== What you will do ==
Repeat every entry below exactly.

== Data supplied ==
▽

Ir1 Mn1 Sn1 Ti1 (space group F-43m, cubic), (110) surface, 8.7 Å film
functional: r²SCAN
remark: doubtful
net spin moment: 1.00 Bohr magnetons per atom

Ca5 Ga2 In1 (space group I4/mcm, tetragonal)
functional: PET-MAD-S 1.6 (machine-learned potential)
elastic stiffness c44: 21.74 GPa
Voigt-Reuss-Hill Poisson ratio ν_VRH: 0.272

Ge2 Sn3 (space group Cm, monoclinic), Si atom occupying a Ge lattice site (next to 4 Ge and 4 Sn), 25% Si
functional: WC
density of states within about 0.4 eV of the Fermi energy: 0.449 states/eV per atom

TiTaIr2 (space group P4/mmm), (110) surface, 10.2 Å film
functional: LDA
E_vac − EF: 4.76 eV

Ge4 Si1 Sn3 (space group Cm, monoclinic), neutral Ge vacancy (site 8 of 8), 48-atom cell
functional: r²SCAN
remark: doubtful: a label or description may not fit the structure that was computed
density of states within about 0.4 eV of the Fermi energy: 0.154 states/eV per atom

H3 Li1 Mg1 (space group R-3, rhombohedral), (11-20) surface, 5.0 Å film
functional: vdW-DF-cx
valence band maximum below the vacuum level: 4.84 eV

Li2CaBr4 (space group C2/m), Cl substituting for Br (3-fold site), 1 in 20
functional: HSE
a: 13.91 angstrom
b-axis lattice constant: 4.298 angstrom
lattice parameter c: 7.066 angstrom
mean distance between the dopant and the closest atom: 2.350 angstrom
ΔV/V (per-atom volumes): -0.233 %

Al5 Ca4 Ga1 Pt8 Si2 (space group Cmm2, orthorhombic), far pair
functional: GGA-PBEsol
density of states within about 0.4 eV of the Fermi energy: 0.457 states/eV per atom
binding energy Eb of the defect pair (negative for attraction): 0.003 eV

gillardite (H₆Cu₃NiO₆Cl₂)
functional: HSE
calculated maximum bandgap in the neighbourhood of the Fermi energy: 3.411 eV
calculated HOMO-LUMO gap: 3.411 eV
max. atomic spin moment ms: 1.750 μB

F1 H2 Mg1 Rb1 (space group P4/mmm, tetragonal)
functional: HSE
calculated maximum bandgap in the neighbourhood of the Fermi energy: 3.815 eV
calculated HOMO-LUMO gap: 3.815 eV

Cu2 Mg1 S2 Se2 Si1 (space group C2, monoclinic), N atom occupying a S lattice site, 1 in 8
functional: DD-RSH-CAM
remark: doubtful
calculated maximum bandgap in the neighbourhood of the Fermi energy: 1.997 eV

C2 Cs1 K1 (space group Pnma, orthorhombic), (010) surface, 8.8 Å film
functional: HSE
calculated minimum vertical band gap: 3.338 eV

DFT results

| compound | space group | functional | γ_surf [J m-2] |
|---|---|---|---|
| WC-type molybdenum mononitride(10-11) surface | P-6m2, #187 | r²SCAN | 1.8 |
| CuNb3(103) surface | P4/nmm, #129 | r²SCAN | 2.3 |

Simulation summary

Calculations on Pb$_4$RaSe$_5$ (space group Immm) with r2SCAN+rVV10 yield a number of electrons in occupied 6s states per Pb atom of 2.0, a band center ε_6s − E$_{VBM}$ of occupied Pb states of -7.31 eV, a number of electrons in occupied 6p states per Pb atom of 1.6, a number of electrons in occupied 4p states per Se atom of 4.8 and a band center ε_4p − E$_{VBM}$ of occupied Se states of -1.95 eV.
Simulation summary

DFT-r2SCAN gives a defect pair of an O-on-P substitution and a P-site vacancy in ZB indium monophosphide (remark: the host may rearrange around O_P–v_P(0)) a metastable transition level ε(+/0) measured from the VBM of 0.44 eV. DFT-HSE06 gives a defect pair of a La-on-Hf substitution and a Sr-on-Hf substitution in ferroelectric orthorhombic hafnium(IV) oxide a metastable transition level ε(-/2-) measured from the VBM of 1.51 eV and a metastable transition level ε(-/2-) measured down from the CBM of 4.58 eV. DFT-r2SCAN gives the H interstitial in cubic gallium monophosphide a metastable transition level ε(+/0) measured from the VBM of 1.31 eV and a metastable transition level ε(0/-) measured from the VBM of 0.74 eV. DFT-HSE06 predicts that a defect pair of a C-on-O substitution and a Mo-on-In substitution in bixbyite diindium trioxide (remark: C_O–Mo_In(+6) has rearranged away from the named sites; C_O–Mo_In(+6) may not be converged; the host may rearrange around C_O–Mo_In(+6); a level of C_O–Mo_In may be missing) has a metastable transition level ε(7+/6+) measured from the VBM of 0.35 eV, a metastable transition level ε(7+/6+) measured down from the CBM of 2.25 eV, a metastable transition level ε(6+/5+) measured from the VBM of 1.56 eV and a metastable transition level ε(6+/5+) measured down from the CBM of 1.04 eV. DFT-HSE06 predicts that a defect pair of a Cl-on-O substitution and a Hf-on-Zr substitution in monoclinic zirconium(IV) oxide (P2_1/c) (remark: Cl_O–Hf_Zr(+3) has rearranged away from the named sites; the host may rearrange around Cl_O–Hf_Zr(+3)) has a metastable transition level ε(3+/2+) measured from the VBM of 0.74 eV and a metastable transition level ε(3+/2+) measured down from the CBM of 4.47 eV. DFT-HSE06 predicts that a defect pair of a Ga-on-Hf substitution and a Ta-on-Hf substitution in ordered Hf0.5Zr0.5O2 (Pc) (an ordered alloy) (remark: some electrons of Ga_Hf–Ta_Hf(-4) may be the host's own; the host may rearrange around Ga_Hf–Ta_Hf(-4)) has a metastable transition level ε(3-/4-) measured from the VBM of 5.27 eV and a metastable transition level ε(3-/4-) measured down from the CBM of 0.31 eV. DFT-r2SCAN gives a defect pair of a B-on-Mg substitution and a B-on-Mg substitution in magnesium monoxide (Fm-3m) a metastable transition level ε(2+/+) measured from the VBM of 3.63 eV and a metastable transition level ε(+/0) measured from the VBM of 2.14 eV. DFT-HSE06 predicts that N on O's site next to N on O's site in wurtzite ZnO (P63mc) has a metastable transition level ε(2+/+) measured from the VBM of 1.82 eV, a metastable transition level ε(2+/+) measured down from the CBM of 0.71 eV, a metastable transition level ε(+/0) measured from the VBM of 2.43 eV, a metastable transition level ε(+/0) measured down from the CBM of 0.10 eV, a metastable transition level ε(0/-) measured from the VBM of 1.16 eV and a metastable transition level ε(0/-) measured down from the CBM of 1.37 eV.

△

== Response ==
Ir1 Mn1 Sn1 Ti1 (space group F-43m, cubic), (110) surface, 8.7 Å film
functional: r²SCAN
remark: doubtful
net spin moment: 1.00 Bohr magnetons per atom

Ca5 Ga2 In1 (space group I4/mcm, tetragonal)
functional: PET-MAD-S 1.6 (machine-learned potential)
elastic stiffness c44: 21.74 GPa
Voigt-Reuss-Hill Poisson ratio ν_VRH: 0.272

Ge2 Sn3 (space group Cm, monoclinic), Si atom occupying a Ge lattice site (next to 4 Ge and 4 Sn), 25% Si
functional: WC
density of states within about 0.4 eV of the Fermi energy: 0.449 states/eV per atom

TiTaIr2 (space group P4/mmm), (110) surface, 10.2 Å film
functional: LDA
E_vac − EF: 4.76 eV

Ge4 Si1 Sn3 (space group Cm, monoclinic), neutral Ge vacancy (site 8 of 8), 48-atom cell
functional: r²SCAN
remark: doubtful: a label or description may not fit the structure that was computed
density of states within about 0.4 eV of the Fermi energy: 0.154 states/eV per atom

H3 Li1 Mg1 (space group R-3, rhombohedral), (11-20) surface, 5.0 Å film
functional: vdW-DF-cx
valence band maximum below the vacuum level: 4.84 eV

Li2CaBr4 (space group C2/m), Cl substituting for Br (3-fold site), 1 in 20
functional: HSE
a: 13.91 angstrom
b-axis lattice constant: 4.298 angstrom
lattice parameter c: 7.066 angstrom
mean distance between the dopant and the closest atom: 2.350 angstrom
ΔV/V (per-atom volumes): -0.233 %

Al5 Ca4 Ga1 Pt8 Si2 (space group Cmm2, orthorhombic), far pair
functional: GGA-PBEsol
density of states within about 0.4 eV of the Fermi energy: 0.457 states/eV per atom
binding energy Eb of the defect pair (negative for attraction): 0.003 eV

gillardite (H₆Cu₃NiO₆Cl₂)
functional: HSE
calculated maximum bandgap in the neighbourhood of the Fermi energy: 3.411 eV
calculated HOMO-LUMO gap: 3.411 eV
max. atomic spin moment ms: 1.750 μB

F1 H2 Mg1 Rb1 (space group P4/mmm, tetragonal)
functional: HSE
calculated maximum bandgap in the neighbourhood of the Fermi energy: 3.815 eV
calculated HOMO-LUMO gap: 3.815 eV

Cu2 Mg1 S2 Se2 Si1 (space group C2, monoclinic), N atom occupying a S lattice site, 1 in 8
functional: DD-RSH-CAM
remark: doubtful
calculated maximum bandgap in the neighbourhood of the Fermi energy: 1.997 eV

C2 Cs1 K1 (space group Pnma, orthorhombic), (010) surface, 8.8 Å film
functional: HSE
calculated minimum vertical band gap: 3.338 eV

DFT results

| compound | space group | functional | γ_surf [J m-2] |
|---|---|---|---|
| WC-type molybdenum mononitride(10-11) surface | P-6m2, #187 | r²SCAN | 1.8 |
| CuNb3(103) surface | P4/nmm, #129 | r²SCAN | 2.3 |

Simulation summary

Calculations on Pb$_4$RaSe$_5$ (space group Immm) with r2SCAN+rVV10 yield a number of electrons in occupied 6s states per Pb atom of 2.0, a band center ε_6s − E$_{VBM}$ of occupied Pb states of -7.31 eV, a number of electrons in occupied 6p states per Pb atom of 1.6, a number of electrons in occupied 4p states per Se atom of 4.8 and a band center ε_4p − E$_{VBM}$ of occupied Se states of -1.95 eV.
Simulation summary

DFT-r2SCAN gives a defect pair of an O-on-P substitution and a P-site vacancy in ZB indium monophosphide (remark: the host may rearrange around O_P–v_P(0)) a metastable transition level ε(+/0) measured from the VBM of 0.44 eV. DFT-HSE06 gives a defect pair of a La-on-Hf substitution and a Sr-on-Hf substitution in ferroelectric orthorhombic hafnium(IV) oxide a metastable transition level ε(-/2-) measured from the VBM of 1.51 eV and a metastable transition level ε(-/2-) measured down from the CBM of 4.58 eV. DFT-r2SCAN gives the H interstitial in cubic gallium monophosphide a metastable transition level ε(+/0) measured from the VBM of 1.31 eV and a metastable transition level ε(0/-) measured from the VBM of 0.74 eV. DFT-HSE06 predicts that a defect pair of a C-on-O substitution and a Mo-on-In substitution in bixbyite diindium trioxide (remark: C_O–Mo_In(+6) has rearranged away from the named sites; C_O–Mo_In(+6) may not be converged; the host may rearrange around C_O–Mo_In(+6); a level of C_O–Mo_In may be missing) has a metastable transition level ε(7+/6+) measured from the VBM of 0.35 eV, a metastable transition level ε(7+/6+) measured down from the CBM of 2.25 eV, a metastable transition level ε(6+/5+) measured from the VBM of 1.56 eV and a metastable transition level ε(6+/5+) measured down from the CBM of 1.04 eV. DFT-HSE06 predicts that a defect pair of a Cl-on-O substitution and a Hf-on-Zr substitution in monoclinic zirconium(IV) oxide (P2_1/c) (remark: Cl_O–Hf_Zr(+3) has rearranged away from the named sites; the host may rearrange around Cl_O–Hf_Zr(+3)) has a metastable transition level ε(3+/2+) measured from the VBM of 0.74 eV and a metastable transition level ε(3+/2+) measured down from the CBM of 4.47 eV. DFT-HSE06 predicts that a defect pair of a Ga-on-Hf substitution and a Ta-on-Hf substitution in ordered Hf0.5Zr0.5O2 (Pc) (an ordered alloy) (remark: some electrons of Ga_Hf–Ta_Hf(-4) may be the host's own; the host may rearrange around Ga_Hf–Ta_Hf(-4)) has a metastable transition level ε(3-/4-) measured from the VBM of 5.27 eV and a metastable transition level ε(3-/4-) measured down from the CBM of 0.31 eV. DFT-r2SCAN gives a defect pair of a B-on-Mg substitution and a B-on-Mg substitution in magnesium monoxide (Fm-3m) a metastable transition level ε(2+/+) measured from the VBM of 3.63 eV and a metastable transition level ε(+/0) measured from the VBM of 2.14 eV. DFT-HSE06 predicts that N on O's site next to N on O's site in wurtzite ZnO (P63mc) has a metastable transition level ε(2+/+) measured from the VBM of 1.82 eV, a metastable transition level ε(2+/+) measured down from the CBM of 0.71 eV, a metastable transition level ε(+/0) measured from the VBM of 2.43 eV, a metastable transition level ε(+/0) measured down from the CBM of 0.10 eV, a metastable transition level ε(0/-) measured from the VBM of 1.16 eV and a metastable transition level ε(0/-) measured down from the CBM of 1.37 eV.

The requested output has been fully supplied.